**What the task asks**. For this exercise, output the line containing "Hf(NMe2)4 adsorbed on" and all lines after it to the end of the records, exactly, with no other content.

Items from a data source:
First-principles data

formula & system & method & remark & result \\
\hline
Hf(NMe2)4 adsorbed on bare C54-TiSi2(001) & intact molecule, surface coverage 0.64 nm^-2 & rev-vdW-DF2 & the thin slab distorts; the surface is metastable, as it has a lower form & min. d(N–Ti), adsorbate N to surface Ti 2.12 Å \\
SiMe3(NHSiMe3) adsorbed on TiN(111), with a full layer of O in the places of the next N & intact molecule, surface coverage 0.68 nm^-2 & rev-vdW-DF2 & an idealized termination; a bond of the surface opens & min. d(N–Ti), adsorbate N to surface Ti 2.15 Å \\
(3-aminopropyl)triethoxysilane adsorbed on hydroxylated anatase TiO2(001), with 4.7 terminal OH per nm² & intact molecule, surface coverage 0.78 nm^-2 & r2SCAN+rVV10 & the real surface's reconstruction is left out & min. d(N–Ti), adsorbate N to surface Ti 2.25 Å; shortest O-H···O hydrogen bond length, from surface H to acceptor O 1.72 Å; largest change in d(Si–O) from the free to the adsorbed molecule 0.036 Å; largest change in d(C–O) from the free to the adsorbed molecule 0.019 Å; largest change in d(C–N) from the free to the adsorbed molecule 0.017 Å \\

**Output of the task**.
Hf(NMe2)4 adsorbed on bare C54-TiSi2(001) & intact molecule, surface coverage 0.64 nm^-2 & rev-vdW-DF2 & the thin slab distorts; the surface is metastable, as it has a lower form & min. d(N–Ti), adsorbate N to surface Ti 2.12 Å \\
SiMe3(NHSiMe3) adsorbed on TiN(111), with a full layer of O in the places of the next N & intact molecule, surface coverage 0.68 nm^-2 & rev-vdW-DF2 & an idealized termination; a bond of the surface opens & min. d(N–Ti), adsorbate N to surface Ti 2.15 Å \\
(3-aminopropyl)triethoxysilane adsorbed on hydroxylated anatase TiO2(001), with 4.7 terminal OH per nm² & intact molecule, surface coverage 0.78 nm^-2 & r2SCAN+rVV10 & the real surface's reconstruction is left out & min. d(N–Ti), adsorbate N to surface Ti 2.25 Å; shortest O-H···O hydrogen bond length, from surface H to acceptor O 1.72 Å; largest change in d(Si–O) from the free to the adsorbed molecule 0.036 Å; largest change in d(C–O) from the free to the adsorbed molecule 0.019 Å; largest change in d(C–N) from the free to the adsorbed molecule 0.017 Å \\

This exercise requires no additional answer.